> WORK ITEM
Lines in the data below that contain the word "method" are to be copied.

Saved data entries
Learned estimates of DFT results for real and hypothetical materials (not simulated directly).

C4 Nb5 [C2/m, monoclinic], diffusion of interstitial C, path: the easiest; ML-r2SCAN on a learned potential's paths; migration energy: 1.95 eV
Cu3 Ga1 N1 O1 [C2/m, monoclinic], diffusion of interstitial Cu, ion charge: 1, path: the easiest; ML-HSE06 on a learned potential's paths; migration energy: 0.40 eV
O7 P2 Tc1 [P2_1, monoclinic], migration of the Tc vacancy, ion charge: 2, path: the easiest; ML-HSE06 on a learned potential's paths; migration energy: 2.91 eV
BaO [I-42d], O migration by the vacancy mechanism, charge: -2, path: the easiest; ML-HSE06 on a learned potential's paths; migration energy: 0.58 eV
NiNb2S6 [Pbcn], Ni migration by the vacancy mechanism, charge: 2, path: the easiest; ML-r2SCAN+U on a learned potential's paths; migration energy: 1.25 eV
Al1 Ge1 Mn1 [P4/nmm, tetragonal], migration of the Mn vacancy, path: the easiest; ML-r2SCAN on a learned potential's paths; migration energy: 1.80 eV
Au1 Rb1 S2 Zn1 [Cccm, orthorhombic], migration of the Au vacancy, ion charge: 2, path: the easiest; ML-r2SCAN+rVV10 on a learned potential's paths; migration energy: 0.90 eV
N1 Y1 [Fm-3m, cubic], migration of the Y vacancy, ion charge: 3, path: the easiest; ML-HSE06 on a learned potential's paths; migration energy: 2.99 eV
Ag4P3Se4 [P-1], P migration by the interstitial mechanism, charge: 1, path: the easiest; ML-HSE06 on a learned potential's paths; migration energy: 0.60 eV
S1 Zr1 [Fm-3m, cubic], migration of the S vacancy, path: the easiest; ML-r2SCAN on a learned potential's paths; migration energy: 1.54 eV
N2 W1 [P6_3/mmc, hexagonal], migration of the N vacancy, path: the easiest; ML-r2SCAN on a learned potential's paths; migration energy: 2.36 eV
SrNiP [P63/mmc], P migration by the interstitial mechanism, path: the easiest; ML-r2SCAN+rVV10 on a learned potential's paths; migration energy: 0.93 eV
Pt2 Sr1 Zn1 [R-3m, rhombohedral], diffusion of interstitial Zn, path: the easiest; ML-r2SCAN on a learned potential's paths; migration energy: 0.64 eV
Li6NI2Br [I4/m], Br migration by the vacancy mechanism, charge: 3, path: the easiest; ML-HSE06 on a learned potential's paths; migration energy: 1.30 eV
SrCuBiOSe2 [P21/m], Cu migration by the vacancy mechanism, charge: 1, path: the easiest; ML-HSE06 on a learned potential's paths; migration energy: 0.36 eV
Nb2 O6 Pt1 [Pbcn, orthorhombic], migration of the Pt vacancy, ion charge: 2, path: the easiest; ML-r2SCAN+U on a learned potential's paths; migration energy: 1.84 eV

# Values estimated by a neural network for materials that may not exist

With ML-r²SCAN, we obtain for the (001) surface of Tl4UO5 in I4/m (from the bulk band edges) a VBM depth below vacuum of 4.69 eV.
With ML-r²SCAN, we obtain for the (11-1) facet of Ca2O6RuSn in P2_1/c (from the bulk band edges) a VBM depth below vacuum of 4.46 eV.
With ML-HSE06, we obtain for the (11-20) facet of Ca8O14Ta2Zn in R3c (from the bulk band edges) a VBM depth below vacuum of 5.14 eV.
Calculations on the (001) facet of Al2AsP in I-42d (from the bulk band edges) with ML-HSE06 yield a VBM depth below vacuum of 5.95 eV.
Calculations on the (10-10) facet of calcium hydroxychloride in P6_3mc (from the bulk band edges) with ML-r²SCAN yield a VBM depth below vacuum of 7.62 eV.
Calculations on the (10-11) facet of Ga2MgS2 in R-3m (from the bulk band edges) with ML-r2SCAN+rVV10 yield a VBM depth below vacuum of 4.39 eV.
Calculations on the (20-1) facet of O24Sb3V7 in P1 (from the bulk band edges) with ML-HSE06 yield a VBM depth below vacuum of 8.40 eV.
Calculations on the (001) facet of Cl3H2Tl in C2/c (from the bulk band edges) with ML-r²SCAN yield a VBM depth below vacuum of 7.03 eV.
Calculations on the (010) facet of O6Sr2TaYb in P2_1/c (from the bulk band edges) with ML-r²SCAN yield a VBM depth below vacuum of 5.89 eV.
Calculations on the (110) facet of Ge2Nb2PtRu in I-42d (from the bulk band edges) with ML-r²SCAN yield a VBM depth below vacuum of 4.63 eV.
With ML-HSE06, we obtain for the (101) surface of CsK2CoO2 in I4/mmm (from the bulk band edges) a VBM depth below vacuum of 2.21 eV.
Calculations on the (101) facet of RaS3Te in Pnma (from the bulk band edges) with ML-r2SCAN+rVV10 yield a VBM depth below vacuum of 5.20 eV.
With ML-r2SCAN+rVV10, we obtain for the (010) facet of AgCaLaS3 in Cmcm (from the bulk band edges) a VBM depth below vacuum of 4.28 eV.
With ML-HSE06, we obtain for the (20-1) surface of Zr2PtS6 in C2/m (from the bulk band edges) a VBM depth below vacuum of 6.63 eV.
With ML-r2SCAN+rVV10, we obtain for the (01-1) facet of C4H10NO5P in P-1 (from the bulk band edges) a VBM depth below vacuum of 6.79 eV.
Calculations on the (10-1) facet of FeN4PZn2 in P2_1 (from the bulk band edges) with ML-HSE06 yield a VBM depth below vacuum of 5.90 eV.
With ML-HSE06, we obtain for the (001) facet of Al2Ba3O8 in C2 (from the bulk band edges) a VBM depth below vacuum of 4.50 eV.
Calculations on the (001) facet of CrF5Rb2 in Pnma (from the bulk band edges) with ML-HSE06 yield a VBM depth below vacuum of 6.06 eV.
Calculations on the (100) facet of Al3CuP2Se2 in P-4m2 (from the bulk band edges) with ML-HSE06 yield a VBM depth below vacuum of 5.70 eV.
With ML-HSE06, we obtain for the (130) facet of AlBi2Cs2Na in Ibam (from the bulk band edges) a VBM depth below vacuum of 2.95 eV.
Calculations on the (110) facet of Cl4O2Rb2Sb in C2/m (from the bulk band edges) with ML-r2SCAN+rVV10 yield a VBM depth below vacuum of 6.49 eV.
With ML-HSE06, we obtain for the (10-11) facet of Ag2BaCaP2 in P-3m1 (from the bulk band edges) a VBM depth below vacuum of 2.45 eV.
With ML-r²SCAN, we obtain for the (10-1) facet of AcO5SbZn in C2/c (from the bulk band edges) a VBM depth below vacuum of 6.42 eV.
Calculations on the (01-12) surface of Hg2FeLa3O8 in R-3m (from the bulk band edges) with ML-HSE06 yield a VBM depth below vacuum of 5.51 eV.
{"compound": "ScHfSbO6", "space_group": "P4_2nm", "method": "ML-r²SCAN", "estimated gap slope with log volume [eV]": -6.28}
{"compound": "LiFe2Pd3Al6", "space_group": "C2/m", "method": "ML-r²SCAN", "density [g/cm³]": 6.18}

> ANSWER TO THE PROBLEM
{"compound": "ScHfSbO6", "space_group": "P4_2nm", "method": "ML-r²SCAN", "estimated gap slope with log volume [eV]": -6.28}
{"compound": "LiFe2Pd3Al6", "space_group": "C2/m", "method": "ML-r²SCAN", "density [g/cm³]": 6.18}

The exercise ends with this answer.